- **WORK ORDER**: Go through the records and filter out every line lacking the word "PBEsol"; copy the lines that remain.

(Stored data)
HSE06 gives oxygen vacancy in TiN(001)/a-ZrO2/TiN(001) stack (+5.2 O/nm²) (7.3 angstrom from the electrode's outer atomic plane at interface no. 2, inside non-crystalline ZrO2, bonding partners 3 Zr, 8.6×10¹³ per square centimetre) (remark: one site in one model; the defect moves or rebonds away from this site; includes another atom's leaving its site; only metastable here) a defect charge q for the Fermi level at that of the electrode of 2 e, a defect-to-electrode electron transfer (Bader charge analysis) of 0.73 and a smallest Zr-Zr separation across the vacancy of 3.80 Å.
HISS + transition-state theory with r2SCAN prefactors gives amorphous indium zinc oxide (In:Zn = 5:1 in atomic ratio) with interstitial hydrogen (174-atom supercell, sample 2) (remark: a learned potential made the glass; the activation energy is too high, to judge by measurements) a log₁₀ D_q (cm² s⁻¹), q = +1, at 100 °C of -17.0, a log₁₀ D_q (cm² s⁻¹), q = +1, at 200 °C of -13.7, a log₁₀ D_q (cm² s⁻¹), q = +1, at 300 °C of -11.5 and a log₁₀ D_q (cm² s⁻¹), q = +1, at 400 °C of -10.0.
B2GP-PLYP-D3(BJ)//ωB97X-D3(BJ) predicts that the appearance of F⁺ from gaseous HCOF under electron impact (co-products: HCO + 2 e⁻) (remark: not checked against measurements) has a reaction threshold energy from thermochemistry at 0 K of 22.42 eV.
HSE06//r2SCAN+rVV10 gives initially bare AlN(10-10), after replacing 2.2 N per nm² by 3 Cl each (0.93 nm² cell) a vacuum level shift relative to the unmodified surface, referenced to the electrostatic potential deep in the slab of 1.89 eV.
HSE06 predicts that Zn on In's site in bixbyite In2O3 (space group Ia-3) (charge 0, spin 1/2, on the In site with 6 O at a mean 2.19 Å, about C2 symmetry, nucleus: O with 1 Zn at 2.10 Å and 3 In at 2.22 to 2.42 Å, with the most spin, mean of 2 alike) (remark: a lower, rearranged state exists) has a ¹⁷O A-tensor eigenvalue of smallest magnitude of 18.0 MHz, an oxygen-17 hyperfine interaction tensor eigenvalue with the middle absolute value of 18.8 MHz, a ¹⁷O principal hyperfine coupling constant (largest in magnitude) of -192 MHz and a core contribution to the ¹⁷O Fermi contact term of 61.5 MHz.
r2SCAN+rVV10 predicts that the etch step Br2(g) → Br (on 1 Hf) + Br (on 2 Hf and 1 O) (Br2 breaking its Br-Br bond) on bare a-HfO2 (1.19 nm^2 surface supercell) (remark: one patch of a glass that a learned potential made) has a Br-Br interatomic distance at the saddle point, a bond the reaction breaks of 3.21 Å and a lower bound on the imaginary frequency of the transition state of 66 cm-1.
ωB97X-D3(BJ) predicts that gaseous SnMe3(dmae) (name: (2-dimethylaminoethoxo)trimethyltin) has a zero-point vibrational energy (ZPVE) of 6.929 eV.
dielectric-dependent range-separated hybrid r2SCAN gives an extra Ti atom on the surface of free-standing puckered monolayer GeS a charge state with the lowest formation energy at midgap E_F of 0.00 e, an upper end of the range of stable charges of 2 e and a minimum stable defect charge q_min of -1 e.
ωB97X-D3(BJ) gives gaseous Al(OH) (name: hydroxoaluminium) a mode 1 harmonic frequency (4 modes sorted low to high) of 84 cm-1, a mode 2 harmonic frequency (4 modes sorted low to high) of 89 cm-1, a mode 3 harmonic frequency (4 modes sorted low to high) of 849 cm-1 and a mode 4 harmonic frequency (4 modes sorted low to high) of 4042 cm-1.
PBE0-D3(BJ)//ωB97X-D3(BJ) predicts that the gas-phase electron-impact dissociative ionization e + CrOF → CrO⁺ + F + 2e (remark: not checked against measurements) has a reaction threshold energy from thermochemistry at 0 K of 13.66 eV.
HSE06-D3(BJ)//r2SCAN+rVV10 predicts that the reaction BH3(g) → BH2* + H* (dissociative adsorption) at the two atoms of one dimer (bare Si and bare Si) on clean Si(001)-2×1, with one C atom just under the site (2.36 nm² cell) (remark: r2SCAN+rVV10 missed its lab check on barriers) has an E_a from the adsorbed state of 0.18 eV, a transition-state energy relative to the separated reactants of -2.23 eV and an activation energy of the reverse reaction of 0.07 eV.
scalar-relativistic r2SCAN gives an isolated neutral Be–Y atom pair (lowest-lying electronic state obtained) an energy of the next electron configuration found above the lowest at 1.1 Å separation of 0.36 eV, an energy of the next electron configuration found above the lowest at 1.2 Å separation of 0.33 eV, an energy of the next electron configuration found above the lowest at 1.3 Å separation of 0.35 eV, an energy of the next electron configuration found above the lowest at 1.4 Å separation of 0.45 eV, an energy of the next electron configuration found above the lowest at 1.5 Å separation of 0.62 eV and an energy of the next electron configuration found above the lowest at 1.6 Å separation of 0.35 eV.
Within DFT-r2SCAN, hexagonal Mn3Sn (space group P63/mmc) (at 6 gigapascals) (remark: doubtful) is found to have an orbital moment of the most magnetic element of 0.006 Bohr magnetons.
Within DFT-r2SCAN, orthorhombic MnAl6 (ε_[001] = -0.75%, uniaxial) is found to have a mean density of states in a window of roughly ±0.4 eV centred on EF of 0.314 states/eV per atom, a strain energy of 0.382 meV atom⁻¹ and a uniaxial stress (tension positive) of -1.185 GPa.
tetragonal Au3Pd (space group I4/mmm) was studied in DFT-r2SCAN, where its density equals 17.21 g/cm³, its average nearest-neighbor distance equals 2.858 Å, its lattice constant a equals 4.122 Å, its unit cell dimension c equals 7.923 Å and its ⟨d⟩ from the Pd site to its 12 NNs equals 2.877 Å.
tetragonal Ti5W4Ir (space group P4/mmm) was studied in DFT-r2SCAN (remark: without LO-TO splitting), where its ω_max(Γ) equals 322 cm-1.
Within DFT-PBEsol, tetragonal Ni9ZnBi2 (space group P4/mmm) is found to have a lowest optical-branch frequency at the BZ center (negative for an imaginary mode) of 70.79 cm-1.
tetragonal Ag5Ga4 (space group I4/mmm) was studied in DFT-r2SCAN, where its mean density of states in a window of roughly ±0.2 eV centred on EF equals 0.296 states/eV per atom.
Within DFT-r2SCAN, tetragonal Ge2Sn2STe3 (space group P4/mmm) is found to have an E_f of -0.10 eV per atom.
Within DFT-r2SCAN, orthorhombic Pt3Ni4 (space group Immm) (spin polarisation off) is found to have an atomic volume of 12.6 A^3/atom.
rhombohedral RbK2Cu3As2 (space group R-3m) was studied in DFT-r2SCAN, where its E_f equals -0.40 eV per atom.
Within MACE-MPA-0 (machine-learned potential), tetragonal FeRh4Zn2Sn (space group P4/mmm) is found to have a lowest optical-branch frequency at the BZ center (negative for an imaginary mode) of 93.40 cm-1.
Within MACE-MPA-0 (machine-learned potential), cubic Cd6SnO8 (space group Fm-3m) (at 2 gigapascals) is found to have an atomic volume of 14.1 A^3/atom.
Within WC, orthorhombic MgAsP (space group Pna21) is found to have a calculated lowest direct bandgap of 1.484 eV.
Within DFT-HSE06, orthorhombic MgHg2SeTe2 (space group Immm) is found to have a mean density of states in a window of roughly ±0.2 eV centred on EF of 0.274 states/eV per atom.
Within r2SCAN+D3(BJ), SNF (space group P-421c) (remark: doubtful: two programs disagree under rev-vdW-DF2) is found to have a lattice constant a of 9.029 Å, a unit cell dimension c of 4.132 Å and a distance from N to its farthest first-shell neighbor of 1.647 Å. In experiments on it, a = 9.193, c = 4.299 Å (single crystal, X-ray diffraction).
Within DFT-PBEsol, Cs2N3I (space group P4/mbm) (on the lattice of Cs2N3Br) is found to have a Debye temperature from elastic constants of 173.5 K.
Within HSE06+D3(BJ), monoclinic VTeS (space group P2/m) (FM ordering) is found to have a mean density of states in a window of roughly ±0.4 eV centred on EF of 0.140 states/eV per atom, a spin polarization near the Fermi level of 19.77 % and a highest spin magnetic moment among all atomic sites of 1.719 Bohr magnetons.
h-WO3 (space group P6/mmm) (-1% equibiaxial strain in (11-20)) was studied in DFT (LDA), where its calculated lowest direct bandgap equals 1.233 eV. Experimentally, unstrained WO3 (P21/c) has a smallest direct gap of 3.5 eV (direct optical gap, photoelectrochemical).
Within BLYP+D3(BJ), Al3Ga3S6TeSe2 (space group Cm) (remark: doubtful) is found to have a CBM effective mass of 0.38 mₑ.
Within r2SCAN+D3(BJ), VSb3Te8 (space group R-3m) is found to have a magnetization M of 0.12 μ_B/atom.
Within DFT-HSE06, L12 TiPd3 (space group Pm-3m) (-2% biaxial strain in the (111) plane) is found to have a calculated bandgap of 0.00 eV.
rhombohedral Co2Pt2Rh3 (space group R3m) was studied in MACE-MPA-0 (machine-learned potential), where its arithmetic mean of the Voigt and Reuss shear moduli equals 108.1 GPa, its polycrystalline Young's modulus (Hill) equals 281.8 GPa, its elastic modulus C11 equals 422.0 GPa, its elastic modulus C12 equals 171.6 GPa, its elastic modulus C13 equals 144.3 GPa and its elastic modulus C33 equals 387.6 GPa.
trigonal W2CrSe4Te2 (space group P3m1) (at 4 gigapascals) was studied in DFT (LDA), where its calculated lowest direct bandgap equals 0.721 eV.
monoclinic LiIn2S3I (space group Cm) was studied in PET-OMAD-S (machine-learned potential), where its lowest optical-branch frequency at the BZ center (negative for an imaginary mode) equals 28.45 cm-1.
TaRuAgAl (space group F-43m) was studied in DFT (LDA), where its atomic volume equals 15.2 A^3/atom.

- **WRITTEN RESPONSE**:
Within DFT-PBEsol, tetragonal Ni9ZnBi2 (space group P4/mmm) is found to have a lowest optical-branch frequency at the BZ center (negative for an imaginary mode) of 70.79 cm-1.
Within DFT-PBEsol, Cs2N3I (space group P4/mbm) (on the lattice of Cs2N3Br) is found to have a Debye temperature from elastic constants of 173.5 K.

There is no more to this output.